WHAT THIS TASK INVOLVES:
Whichever lines of the material contain "model", copy each of them.

::::

Approximate values from a learned model for materials that may not exist

We ran ML-DFT (r2SCAN) on a-Hf0.74Si0.15Ta0.11OxNy (N/(N+O) = 0.23) (remark: a learned potential made the glass) and found that its ε(0) is 18.9. We ran ML-r2SCAN with HSE06 band edges on the F_O defect in triclinic Mg2B2O5 (remark: further charges may be stable) and found that its (0/−) defect level above the top of the valence band is 5.01 eV. We ran ML-hybrid DFT (HSE06) on Fr2AlBi2F16 in P-31m and found that its estimated energy band gap is 2.47 eV. When the N_Se defect in Ag2In2TeSe3 in C2, #5 is calculated with ML-DD-RSH-CAM (remark: further charges may be stable), the (0/−) defect level above the top of the valence band is 0.18 eV.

According to ML-r²SCAN+rVV10, Al3Sc (111) on LaOBr (001) (remark: this method failed a lab check) has a work of separation (WoS) of 0.27 J/m2.
At the ML-r²SCAN+rVV10 level, TiN(001) on V2O5(001) (shcherbinaite structure) (remark: this method failed a lab check) shows a work of separation (WoS) of 1.70 J/m2.
According to ML-r²SCAN+rVV10, Cu3Au (111) on Ti2N (111) (remark: this method failed a lab check) has a work of separation (WoS) of 2.71 J/m2.
At the ML-r²SCAN+rVV10 level, CuPd (110) on NbC (001) (remark: this method failed a lab check) shows a work of separation (WoS) of 2.72 J/m2.
According to ML-r²SCAN+rVV10, Tl (0001) on TiAl-terminated Ti3AlN (001) (remark: this method failed a lab check) has a work of separation (WoS) of 1.55 J/m2.
At the ML-r²SCAN+rVV10 level, CuAu (101) on Pd2Si (11−21) (remark: this method failed a lab check) shows a work of separation (WoS) of 2.64 J/m2.
According to ML-r²SCAN+rVV10, Sr (111) on TiC (001) (remark: this method failed a lab check) has a work of separation (WoS) of 1.44 J/m2.
At the ML-r²SCAN+rVV10 level, Ag (111) on HfSi2 (101) (remark: this method failed a lab check) shows a work of separation (WoS) of 2.11 J/m2.
At the ML-r²SCAN+rVV10 level, CuZn (110) on YTaO4 (010) (remark: this method failed a lab check) shows a work of separation (WoS) of 0.53 J/m2.
According to ML-r²SCAN+rVV10, Y(0001) on TiO2(101) (anatase structure) (remark: this method failed a lab check) has a work of separation (WoS) of 2.71 J/m2.
At the ML-r²SCAN+rVV10 level, Pb (111) on VC (110) (remark: this method failed a lab check) shows a work of separation (WoS) of 2.03 J/m2.
At the ML-r²SCAN+rVV10 level, Pd (001) on Mo-terminated Mo3Si (001) (remark: this method failed a lab check) shows a work of separation (WoS) of 4.51 J/m2.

Values estimated by a neural network for real and hypothetical materials:

With ML-r2SCAN, we obtain for monoclinic In6AuSn2 in C2/m, #12 an absorption cross section per unit volume of a small sphere in water from 700 to 1350 nm of 1.63 μm²/μm³.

Machine-learning estimates for materials that may not exist (not simulated directly).

| Crystal | Space group | Functional | Result |
|---|---|---|---|
| Th2NbPt4Zn3 | #115 | ML-r2SCAN | real part of the dielectric constant at a wavelength of 633 nm -2.7 |
| La8Sn5Bi | #82 | ML-r2SCAN | imaginary part of the interband dielectric function at 1 eV 21.3 |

Estimates from a network trained on simulations for materials that may not exist

BL TaOsTe4; ML-r²SCAN+rVV10 (remark: this method failed a lab check); work of separation 0.36 J/m^2
BL NbOF3; ML-r²SCAN+rVV10 (remark: this method failed a lab check); work of separation 0.34 J/m^2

# Values estimated by a neural network (not simulated directly)

Calculations on the a-SiO2/a-HfO2 interface with Al–Mg oxide interlayer (cation ratio 75:25) with ML-r2SCAN meta-GGA (remark: a learned potential made the glass; this method failed a lab check; the HfO2 is largely crystalline) yield a ΔVt of 0.01 V.
Calculations on Cs2ScHfO3N (P21/m) with ML-r2SCAN meta-GGA yield an effective mass of electrons of 0.7 m0.
With ML-r2SCAN+rVV10, we obtain for N1 Na1 O1 Zr1 (Pmmn) a ΔH_f of -2.2 eV per atom.
Calculations on O1 S1 Zn2 (P3m1) with ML-r2SCAN meta-GGA yield a K_0 of 105 GPa.
Calculations on the Mg3P2O8(011) [P2_1/c]/GaAs(100) [F-43m] heterojunction, lattice match 4 with ML-r2SCAN+rVV10 with HSE06 band edges yield a valence band offset ΔE_v (positive if lower in GaAs) of -4.5 eV.
Calculations on the (31-1) surface of Ca2ZrHfN4 (P2/m) (from the bulk band edges) with ML-r2SCAN meta-GGA yield an E_vac − E_VBM of 3.4 eV.
With ML-r2SCAN+U, we obtain for neutral v_In in In2 O6 Sc1 V1 (R3) (In-rich) a defect formation energy of 3.2 eV.
Calculations on amorphous Ga14Se74Te12 with ML-r2SCAN+rVV10 (remark: a learned potential made the glass) yield a gravimetric density of 4.6 g/cc.
Calculations on a largely disordered AgBi/a-HfSiO4 stack with ML-r2SCAN meta-GGA (remark: a learned potential made the glass; this method failed a lab check) yield a gate electrode EWF of 4.3 eV.
Calculations on NaGaTe2 (Pna21) with ML-TASK yield an estimated energy gap of 2.7 eV.
Calculations on amorphous As–Sb–Se (16 at.% As, 7 at.% Sb and 77 at.% Se) with ML-r2SCAN+D3 (remark: a learned potential made the glass) yield a per-atom formation energy of 0.0 eV per atom.
With ML-r2SCAN meta-GGA, we obtain for Os in Au at 600 K a ΔG_seg at grain boundaries of -0.1 eV.
With ML-r2SCAN+rVV10, we obtain for amorphous Si0.49Sr0.29Al0.14Hf0.08Ox (remark: a learned potential made the glass) a gravimetric density of 3.7 g/cc.
With ML-r2SCAN meta-GGA, we obtain for Na2TiSi3O9 (P63/m) (remark: without LO-TO splitting) a highest optical phonon frequency at Γ of 1151 cm^-1.
Calculations on Ba3 Cu4 Rh6 Ti2 (Amm2) with ML-r2SCAN meta-GGA yield an intraband plasma frequency of 2.5 eV.
With ML-r2SCAN with HSE06 band edges, we obtain for PtSn/Ge(001) (remark: this method failed a lab check) an n-type SBH of 0.7 eV.
With ML-r2SCAN meta-GGA, we obtain for the (001) surface of TcN (Pnma) an E_surf of 2.0 J/m^2.
With ML-r2SCAN+rVV10, we obtain for amorphous Ta39Ir34Ge27 oxide (remark: a learned potential made the glass) a gravimetric density of 6.8 g/cc.
Calculations on SrZn2NiRh3 (F-43m) with ML-DFT (PBEsol) yield a room-temperature resistivity of 35 μΩ cm.
Calculations on Na6 O16 S5 Sr2 (I-4m2) with ML-r2SCAN meta-GGA yield a static dielectric constant κ of 8.
Calculations on Cs6 S3 Se4 Ti2 (P-1) with ML-r2SCAN meta-GGA yield a r2SCAN high-frequency relative permittivity of 3.7.
With an ML model of a dielectric-dependent hybrid with spin–orbit coupling, we obtain for BaTiO3/BiAl0.5Y0.5O3 on AgNbO3(001) (remark: this method failed a lab check) a valence band offset ΔE_v (positive if lower in BiAl0.5Y0.5O3) of -0.5 eV.
With ML-r2SCAN meta-GGA, we obtain for Sr2BeTe3 (Pnma) a K_0 of 34 GPa.
Calculations on O16 Si2 Ta3 Y3 (P1) with ML-r2SCAN meta-GGA (remark: without LO-TO splitting) yield a highest optical phonon frequency at Γ of 1016 cm^-1.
Estimates, from a fitted model

For each compound: ML-estimated characteristic Debye temperature [K]; ML-estimated formation enthalpy [eV per atom]; ML-estimated incompressibility [gigapascals]
Ag3Cd2SbO6: 250 -1.0 110
ordered Al0.5In0.5Sb: 240 -0.21 52
CrCoF6: 360 -2.5 23
Ni33Co17Cd8Mn17Cr17Cu8: 370 -0.07 140
H8PBrN4: 290 -0.37 17
CeDy4Al8: 330 -0.52 80
CI3: 110 0.33 9
BaB9Co2: 760 -0.35 180
cubic Co4LaAs12 (#204): 410 -0.41 120
HfBi2: 190 -0.33 79
Pd0.07Pt0.93: 240 0.02 280
ScO13: 270 -0.45 13
Mo1.5Re3.5O3: 430 -1.0 310
Ir3Al: 320 -0.47 300
ordered GaLi0.5Rb0.5: 220 -0.24 23
NiCuLaTe3: 200 -0.8 51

Estimates, from a fitted model

compound | ML-estimated band gap [electronvolts]
Ca2Mn7HO14, 1.7
Cs2LaGa2SbSe7, 2.1
Cd0.04Al0.96Te0.03As0.97, 2.2
TlFe3S5, 0.75
RbSe2Au, 1.4
BeGeP2, 1.8
Ba2Ag2IrSe5, 1.0
Bi3O11Se2V, 2.8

# Predictions of a model fitted to DFT

When In3Ni on amorphous ZrO2 with 4.5 O/nm² between them is calculated with ML-r2SCAN meta-GGA (remark: a learned potential made the glass; this method failed a lab check), the eWF is 4.63 eV.
We ran ML-r2SCAN with HSE06's shift on amorphous Si73Mg19Al8 oxide (remark: a learned potential made the glass; this method failed a lab check) and found that its predicted Tauc-plot optical bandgap is 6.58 eV.
When amorphous Ge15Sb13Te58Se14 is calculated with ML-r2SCAN with HSE06's shift (remark: a learned potential made the glass; this method failed a lab check), the predicted Tauc-plot optical bandgap is 0.71 eV.
When cubic Mn₃Ga₆AgPd₈ (space group Fm3̄m) is calculated with ML-r2SCAN meta-GGA, the bulk elastic modulus is 143 GPa.
We ran an ML model of a dielectric-dependent hybrid+SOC on the β-(AlₓGa₁₋ₓ)₂O₃ (x = 0.625)/β-(AlₓGa₁₋ₓ)₂O₃ (x = 0.25) interface, pseudomorphic on β-In₀.₂₅Ga₁.₇₅O₃(2̄01) (remark: this method failed a lab check) and found that its E_c(β-Al₀.₅Ga₁.₅O₃) - E_c(β-Al₁.₂₅Ga₀.₇₅O₃) is -0.68 eV.
We ran ML-r2SCAN meta-GGA on KBi2PS10 (space group Pc) (at 300 K) and found that its lattice thermal conductivity κ_pure of isotopically pure material is 0.33 W/(m K).
When an isolated Ti solute atom in orthorhombic antimony (Sb) (space group Cmce) is calculated with ML-r2SCAN+rVV10, the solution enthalpy referenced to the pure solute element is 0.31 eV.
We ran ML-HSE06, on the structure from r2SCANh on rhombohedral Mg₃HgTi₄O₁₂ (space group R3) and found that its electronic contribution to the relative permittivity at the HSE06 level is 4.81.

# A fitted model's guesses for possibly hypothetical materials (not simulated directly)

formula & space group & system & theory & remark & transition level below conduction band (+1/0) [eV] \\
\hline
ZrI$_{2}$ & P2$_{1}$/m, #11 & interstitial H (H$_{\mathrm{i}}$) & ML-HSE06 & further charges may be stable & 0.25 \\
AgCuAl$_{2}$Te$_{4}$ & I$\bar{4}$, #82 & Mg-on-Cu substitution (Mg$_{\mathrm{Cu}}$) & ML-r²SCAN+rVV10 with HSE06 band edges & further charges may be stable & 0.05 \\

ScFeO₃ in Pnma, #62, Oᵢ center, defect formation energy minimized over growth conditions by ML-r2SCAN with HSE06 band edges (remark: further charges may be stable) → defect formation energy with EF halfway between the VBM and CBM 2.98 eV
# Estimates from a network trained on simulations for known or invented materials

ML-r2SCAN meta-GGA run on Ag24NbAs7S32 (space group Cm), (71-2) surface finished: surface energy = 0.25 J/m²
ML-r2SCAN meta-GGA run on CsZn2AlSe4 (space group P3121), (01-12) surface finished: surface energy = 0.32 J/m²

::::

WRITTEN RESPONSE:
Approximate values from a learned model for materials that may not exist
With an ML model of a dielectric-dependent hybrid with spin–orbit coupling, we obtain for BaTiO3/BiAl0.5Y0.5O3 on AgNbO3(001) (remark: this method failed a lab check) a valence band offset ΔE_v (positive if lower in BiAl0.5Y0.5O3) of -0.5 eV.
Estimates, from a fitted model
Estimates, from a fitted model
# Predictions of a model fitted to DFT
We ran an ML model of a dielectric-dependent hybrid+SOC on the β-(AlₓGa₁₋ₓ)₂O₃ (x = 0.625)/β-(AlₓGa₁₋ₓ)₂O₃ (x = 0.25) interface, pseudomorphic on β-In₀.₂₅Ga₁.₇₅O₃(2̄01) (remark: this method failed a lab check) and found that its E_c(β-Al₀.₅Ga₁.₅O₃) - E_c(β-Al₁.₂₅Ga₀.₇₅O₃) is -0.68 eV.
# A fitted model's guesses for possibly hypothetical materials (not simulated directly)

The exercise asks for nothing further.